DESCRIPTION OF THE TASK: Output verbatim the line with "β-AgVO3 & Cm" together with every line beneath it, ending at the last line of the entries.

(PROVIDED MATERIAL Opens)

Simulation summary

Crystal & Space group & Case & Theory & Heat of formation [eV atom⁻¹] & lab value \\
\hline
AlPO4 & Pnma & - & r2SCAN & -2.84 & AlPO4 (phase not stated): formation enthalpy = -1733.8 kJ/mol, or -2.9949 eV/atom (single crystal, 298 K) \\
ZnSO3·5H2O & P1 & - & r²SCAN+rVV10 & -1.16 & - \\
TiV4As3 & Pnma & - & PBEsol & -0.61 & - \\
Ca$_{2}$MgZnAs$_{2}$Cl$_{2}$ & P3m1 & - & HSE06 & -1.53 & - \\
FeAl$_{2}$VO$_{6}$ & R3 & - & r²SCAN+U & -2.72 & - \\
Ba$_{2}$NiAs$_{2}$ & Immm & - & r2SCAN & -0.97 & - \\
chromium(III) fluoride (CrF$_{3}$) & P6$_{3}$22 & - & r²SCAN+U+rVV10 & -3.03 & CrF3 (R-3c): formation enthalpy = -265.2 kcal/mol, or -2.875 eV/atom (298 K) \\
K$_{3}$MoN$_{3}$ & Cmcm & - & r2SCAN & -0.53 & - \\
β-AgVO3 & Cm & no spin & r²SCAN+U+rVV10 & -1.72 & - \\
Hf$_{4}$PtSi$_{5}$ & C2/m & - & r2SCAN & -0.80 & - \\
ZrTa$_{3}$B$_{6}$ & Amm2 & - & r2SCAN & -0.88 & - \\
MnTiF6 & R-3 & - & r²SCAN+U & -3.41 & - \\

(PROVIDED MATERIAL Closes)

SOLUTION TO THIS PROBLEM:
β-AgVO3 & Cm & no spin & r²SCAN+U+rVV10 & -1.72 & - \\
Hf$_{4}$PtSi$_{5}$ & C2/m & - & r2SCAN & -0.80 & - \\
ZrTa$_{3}$B$_{6}$ & Amm2 & - & r2SCAN & -0.88 & - \\
MnTiF6 & R-3 & - & r²SCAN+U & -3.41 & - \\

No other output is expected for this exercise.